Exercise prompt:
Give only the number of lines in the records that include the string "formation".

Records:
{"compound": "Y₃Al₂Ge₄", "space_group": "#12", "system": "Ge vacancy migration, path: the easiest", "method": "ML-r²SCAN on a learned potential's paths", "migration barrier [eV]": 0.67}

TiSi/diamond(111) metal-semiconductor junction / ML-r²SCAN / energy per unit interface area: 2.93 J/m^2
orthorhombic Sn4SrTe5 in Immm, (011)-oriented surface, from the bulk band edges / ML-r2SCAN+rVV10 / ionization potential: 4.23 eV
ZrZnBi2 in P6mm, (0001) surface / ML-r2SCAN+rVV10 / surface formation energy: 0.59 J/m^2
orthorhombic Au2RbSe2 in Pnma, neutral vacancy on the Se sublattice, Se-rich / ML-r²SCAN / formation energy E_f: 1.27 eV
CsBr2F7 in P21/c / ML-HSE / optical permittivity ε_opt: 2.40
eulytite-type Bi4Ge3O12(100)/rhombohedral RbYS2(10-11) interface / ML-r2SCAN+rVV10 with HSE06 band edges / valence band offset Ev(Bi4Ge3O12) − Ev(RbYS2): -1.31 eV
a-Y0.47Si0.29Al0.24O1.136N0.339 / ML-r²SCAN (remark: a learned potential made the glass) / total dielectric constant (electronic + ionic): 13.2
Fm-3m Ni(100) on P63mc CdS(10-10) / ML-r2SCAN+rVV10 with HSE06 band edges (remark: this method failed a lab check) / Ec − EF at the interface: 0.30 eV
Values estimated by a neural network (not first-principles results):

[ML-r2SCAN meta-GGA] NaMgSr2Al2 (space group P-3m1), (10-11) surface: electron work function = 2.5 eV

The completed task:
2